Assigned task: Beneath this task are records; print exactly the stretch of them from the line with "O 9.7 6.802 14.948" through the line with "C 10.749 5.707 19.343", both ends included.

Information given:
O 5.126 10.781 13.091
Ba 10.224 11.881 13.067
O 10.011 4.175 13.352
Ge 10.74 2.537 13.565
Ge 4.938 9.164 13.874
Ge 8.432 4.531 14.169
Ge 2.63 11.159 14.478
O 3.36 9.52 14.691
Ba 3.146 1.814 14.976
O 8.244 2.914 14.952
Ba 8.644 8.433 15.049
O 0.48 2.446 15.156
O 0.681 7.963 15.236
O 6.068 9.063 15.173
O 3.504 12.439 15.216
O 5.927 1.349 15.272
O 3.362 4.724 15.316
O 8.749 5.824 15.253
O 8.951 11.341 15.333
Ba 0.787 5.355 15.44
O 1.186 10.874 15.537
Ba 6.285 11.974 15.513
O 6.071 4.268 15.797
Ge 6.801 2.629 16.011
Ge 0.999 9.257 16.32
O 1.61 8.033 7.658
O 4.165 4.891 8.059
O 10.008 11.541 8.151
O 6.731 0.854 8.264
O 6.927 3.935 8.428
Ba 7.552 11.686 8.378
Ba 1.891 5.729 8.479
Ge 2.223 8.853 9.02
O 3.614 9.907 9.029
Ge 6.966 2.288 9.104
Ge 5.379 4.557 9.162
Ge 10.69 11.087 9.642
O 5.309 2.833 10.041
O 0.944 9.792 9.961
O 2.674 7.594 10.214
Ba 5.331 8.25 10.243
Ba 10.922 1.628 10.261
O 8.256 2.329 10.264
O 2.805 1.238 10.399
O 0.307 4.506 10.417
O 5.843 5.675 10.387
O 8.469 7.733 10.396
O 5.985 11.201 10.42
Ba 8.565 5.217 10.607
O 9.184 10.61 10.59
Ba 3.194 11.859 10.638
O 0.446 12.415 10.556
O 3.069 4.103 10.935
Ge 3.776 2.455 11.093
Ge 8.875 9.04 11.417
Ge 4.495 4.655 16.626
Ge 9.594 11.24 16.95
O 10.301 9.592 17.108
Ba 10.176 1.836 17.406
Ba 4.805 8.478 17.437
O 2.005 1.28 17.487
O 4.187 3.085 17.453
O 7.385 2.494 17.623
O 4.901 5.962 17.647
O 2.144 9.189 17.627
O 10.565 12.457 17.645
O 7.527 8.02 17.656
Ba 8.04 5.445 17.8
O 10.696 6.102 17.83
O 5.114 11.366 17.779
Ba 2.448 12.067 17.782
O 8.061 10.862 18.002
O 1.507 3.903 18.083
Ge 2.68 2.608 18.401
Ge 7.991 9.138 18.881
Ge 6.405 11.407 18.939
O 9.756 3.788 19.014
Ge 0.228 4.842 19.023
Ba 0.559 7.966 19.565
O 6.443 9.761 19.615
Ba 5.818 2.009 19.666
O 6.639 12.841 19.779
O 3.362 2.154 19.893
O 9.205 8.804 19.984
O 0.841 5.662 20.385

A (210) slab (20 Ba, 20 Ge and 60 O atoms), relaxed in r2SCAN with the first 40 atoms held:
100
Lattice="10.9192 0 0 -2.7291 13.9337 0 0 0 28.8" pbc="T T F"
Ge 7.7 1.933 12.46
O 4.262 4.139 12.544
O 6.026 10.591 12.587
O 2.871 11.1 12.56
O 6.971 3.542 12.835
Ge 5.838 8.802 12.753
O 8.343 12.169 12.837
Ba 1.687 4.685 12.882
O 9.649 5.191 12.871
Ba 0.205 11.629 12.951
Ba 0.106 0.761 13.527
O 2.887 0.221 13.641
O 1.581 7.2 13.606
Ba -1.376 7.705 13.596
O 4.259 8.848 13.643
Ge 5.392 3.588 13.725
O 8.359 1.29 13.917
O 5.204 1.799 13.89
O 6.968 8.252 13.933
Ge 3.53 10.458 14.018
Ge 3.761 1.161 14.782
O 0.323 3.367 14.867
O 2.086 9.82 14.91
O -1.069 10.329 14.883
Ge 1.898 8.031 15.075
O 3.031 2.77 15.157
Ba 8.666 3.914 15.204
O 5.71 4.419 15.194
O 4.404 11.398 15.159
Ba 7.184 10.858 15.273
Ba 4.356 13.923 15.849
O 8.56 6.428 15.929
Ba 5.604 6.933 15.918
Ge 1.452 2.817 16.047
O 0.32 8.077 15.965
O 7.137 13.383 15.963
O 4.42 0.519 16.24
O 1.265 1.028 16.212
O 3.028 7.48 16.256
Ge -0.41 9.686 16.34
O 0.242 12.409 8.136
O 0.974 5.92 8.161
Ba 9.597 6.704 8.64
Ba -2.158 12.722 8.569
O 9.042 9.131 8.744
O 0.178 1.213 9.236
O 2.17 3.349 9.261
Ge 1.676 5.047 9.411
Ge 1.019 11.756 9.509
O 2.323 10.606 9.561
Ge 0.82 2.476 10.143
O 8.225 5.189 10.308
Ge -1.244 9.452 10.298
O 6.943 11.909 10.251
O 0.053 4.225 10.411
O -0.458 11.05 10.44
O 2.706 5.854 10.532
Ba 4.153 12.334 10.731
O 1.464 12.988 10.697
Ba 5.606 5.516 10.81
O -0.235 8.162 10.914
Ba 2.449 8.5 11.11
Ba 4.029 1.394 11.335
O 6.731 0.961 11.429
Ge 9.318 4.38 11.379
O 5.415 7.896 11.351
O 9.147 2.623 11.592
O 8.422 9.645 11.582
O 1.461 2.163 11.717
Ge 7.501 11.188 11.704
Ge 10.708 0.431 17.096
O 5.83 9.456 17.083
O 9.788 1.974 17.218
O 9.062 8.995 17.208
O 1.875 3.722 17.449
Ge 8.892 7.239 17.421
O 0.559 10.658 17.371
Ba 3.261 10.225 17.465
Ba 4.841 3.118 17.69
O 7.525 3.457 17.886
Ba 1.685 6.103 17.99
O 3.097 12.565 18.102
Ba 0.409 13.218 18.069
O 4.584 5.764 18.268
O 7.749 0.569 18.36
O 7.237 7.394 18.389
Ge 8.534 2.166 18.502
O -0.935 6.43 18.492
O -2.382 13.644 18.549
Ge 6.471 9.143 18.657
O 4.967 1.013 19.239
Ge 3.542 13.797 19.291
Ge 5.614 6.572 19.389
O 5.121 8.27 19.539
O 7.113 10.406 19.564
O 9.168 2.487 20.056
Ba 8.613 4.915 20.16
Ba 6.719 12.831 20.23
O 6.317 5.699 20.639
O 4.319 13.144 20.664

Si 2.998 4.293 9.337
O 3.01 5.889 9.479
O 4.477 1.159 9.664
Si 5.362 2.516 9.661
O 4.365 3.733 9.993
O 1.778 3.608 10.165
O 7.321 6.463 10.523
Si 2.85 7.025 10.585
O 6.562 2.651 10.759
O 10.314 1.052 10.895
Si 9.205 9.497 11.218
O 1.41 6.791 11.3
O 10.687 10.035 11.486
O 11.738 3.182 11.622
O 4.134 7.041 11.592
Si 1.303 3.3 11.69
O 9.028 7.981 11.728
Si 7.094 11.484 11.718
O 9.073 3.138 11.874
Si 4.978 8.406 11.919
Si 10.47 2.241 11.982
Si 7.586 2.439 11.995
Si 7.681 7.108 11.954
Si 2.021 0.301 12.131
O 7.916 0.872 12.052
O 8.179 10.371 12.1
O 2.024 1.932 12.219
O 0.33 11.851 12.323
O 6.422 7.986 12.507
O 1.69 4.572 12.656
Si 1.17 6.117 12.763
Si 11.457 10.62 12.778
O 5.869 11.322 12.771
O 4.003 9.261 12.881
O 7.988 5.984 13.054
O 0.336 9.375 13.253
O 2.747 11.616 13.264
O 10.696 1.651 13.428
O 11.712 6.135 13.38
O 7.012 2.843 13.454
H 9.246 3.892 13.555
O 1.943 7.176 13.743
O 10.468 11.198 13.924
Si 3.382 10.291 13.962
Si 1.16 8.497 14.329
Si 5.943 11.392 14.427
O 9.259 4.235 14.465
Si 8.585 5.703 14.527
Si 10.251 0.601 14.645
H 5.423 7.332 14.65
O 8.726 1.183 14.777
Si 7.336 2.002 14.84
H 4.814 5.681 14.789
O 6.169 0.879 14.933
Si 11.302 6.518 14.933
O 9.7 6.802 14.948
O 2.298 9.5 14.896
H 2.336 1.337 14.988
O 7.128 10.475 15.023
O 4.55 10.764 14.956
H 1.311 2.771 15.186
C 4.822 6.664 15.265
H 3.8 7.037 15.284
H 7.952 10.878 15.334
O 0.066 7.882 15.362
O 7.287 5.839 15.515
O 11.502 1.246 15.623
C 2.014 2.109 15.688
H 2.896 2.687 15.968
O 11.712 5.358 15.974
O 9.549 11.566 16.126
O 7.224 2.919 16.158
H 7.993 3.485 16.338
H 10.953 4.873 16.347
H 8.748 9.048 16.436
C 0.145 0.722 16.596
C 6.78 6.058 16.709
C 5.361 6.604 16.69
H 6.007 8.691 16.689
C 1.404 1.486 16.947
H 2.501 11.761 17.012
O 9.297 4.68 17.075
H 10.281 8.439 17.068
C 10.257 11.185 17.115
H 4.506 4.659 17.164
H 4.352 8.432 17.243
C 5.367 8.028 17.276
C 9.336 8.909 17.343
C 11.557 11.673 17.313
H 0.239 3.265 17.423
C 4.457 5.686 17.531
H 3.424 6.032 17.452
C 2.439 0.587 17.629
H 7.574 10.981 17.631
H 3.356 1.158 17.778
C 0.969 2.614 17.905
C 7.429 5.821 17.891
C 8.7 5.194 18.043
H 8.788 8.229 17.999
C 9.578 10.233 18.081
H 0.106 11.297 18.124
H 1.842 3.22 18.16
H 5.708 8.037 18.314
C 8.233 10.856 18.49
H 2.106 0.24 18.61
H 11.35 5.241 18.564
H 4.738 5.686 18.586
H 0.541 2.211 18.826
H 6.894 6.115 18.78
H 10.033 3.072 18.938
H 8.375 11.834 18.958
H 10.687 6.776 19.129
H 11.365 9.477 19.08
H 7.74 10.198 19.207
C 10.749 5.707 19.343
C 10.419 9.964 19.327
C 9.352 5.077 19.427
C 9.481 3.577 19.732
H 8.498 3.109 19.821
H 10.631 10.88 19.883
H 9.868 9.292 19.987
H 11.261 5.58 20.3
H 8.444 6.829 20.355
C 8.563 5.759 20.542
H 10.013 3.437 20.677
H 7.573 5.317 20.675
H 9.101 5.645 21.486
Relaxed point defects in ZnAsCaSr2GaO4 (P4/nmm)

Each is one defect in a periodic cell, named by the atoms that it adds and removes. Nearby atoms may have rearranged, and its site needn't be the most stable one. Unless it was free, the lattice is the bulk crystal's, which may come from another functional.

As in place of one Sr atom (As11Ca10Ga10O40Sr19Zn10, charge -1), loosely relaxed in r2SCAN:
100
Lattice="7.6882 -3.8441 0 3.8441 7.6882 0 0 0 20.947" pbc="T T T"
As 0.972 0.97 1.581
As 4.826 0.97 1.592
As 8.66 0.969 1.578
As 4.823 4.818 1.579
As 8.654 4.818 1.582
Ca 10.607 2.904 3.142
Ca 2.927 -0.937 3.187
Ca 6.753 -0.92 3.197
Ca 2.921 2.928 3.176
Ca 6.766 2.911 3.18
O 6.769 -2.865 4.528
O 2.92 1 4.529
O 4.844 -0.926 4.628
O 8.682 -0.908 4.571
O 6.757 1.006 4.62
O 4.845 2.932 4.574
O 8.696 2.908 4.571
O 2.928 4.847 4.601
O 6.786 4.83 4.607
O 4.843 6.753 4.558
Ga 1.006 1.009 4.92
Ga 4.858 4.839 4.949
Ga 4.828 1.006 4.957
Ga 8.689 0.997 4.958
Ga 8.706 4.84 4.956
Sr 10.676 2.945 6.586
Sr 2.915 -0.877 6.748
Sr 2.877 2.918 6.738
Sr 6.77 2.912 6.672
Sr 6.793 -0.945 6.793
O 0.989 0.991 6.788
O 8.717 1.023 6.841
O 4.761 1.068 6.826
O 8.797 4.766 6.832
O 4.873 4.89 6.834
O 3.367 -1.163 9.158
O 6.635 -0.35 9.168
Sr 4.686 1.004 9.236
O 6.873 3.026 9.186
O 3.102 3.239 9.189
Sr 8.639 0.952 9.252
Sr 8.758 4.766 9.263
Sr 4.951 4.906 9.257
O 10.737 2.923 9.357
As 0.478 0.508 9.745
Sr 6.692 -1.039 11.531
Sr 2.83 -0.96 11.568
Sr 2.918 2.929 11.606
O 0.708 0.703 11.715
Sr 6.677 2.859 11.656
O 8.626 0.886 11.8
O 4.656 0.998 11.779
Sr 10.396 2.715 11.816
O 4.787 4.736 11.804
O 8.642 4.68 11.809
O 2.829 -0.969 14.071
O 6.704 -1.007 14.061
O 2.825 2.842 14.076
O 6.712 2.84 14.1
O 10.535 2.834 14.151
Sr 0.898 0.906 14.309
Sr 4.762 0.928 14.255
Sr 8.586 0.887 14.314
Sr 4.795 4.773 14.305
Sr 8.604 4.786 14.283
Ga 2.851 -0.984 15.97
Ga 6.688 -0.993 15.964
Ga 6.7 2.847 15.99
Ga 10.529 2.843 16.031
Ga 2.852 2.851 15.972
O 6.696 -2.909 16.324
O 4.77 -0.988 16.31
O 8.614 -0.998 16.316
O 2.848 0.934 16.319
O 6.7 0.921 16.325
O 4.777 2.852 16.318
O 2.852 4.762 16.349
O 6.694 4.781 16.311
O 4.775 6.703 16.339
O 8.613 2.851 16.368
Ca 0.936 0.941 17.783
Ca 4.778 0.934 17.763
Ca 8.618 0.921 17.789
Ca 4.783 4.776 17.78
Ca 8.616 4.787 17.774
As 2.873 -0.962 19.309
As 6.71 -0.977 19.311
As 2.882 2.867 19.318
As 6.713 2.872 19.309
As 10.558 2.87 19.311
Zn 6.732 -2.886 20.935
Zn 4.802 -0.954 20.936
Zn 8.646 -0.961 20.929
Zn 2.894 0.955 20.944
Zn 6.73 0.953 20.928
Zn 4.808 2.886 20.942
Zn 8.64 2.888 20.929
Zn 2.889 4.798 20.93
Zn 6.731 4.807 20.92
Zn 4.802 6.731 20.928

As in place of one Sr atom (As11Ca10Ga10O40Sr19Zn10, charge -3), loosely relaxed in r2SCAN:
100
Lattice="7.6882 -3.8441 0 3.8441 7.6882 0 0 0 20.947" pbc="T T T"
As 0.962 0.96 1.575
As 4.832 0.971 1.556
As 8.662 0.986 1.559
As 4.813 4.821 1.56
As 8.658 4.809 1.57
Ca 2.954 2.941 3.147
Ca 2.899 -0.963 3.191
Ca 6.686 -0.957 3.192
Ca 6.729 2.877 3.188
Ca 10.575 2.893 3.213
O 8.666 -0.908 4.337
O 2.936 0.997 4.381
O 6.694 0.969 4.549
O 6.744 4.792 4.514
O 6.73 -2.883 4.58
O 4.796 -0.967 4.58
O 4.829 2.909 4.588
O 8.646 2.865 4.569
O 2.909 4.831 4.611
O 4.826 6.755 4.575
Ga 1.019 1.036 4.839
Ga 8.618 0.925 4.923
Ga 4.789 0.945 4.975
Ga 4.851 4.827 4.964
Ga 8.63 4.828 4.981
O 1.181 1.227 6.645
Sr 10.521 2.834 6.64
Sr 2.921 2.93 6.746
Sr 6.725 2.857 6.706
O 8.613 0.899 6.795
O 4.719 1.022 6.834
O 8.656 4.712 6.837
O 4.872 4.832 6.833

Final answer:
O 9.7 6.802 14.948
O 2.298 9.5 14.896
H 2.336 1.337 14.988
O 7.128 10.475 15.023
O 4.55 10.764 14.956
H 1.311 2.771 15.186
C 4.822 6.664 15.265
H 3.8 7.037 15.284
H 7.952 10.878 15.334
O 0.066 7.882 15.362
O 7.287 5.839 15.515
O 11.502 1.246 15.623
C 2.014 2.109 15.688
H 2.896 2.687 15.968
O 11.712 5.358 15.974
O 9.549 11.566 16.126
O 7.224 2.919 16.158
H 7.993 3.485 16.338
H 10.953 4.873 16.347
H 8.748 9.048 16.436
C 0.145 0.722 16.596
C 6.78 6.058 16.709
C 5.361 6.604 16.69
H 6.007 8.691 16.689
C 1.404 1.486 16.947
H 2.501 11.761 17.012
O 9.297 4.68 17.075
H 10.281 8.439 17.068
C 10.257 11.185 17.115
H 4.506 4.659 17.164
H 4.352 8.432 17.243
C 5.367 8.028 17.276
C 9.336 8.909 17.343
C 11.557 11.673 17.313
H 0.239 3.265 17.423
C 4.457 5.686 17.531
H 3.424 6.032 17.452
C 2.439 0.587 17.629
H 7.574 10.981 17.631
H 3.356 1.158 17.778
C 0.969 2.614 17.905
C 7.429 5.821 17.891
C 8.7 5.194 18.043
H 8.788 8.229 17.999
C 9.578 10.233 18.081
H 0.106 11.297 18.124
H 1.842 3.22 18.16
H 5.708 8.037 18.314
C 8.233 10.856 18.49
H 2.106 0.24 18.61
H 11.35 5.241 18.564
H 4.738 5.686 18.586
H 0.541 2.211 18.826
H 6.894 6.115 18.78
H 10.033 3.072 18.938
H 8.375 11.834 18.958
H 10.687 6.776 19.129
H 11.365 9.477 19.08
H 7.74 10.198 19.207
C 10.749 5.707 19.343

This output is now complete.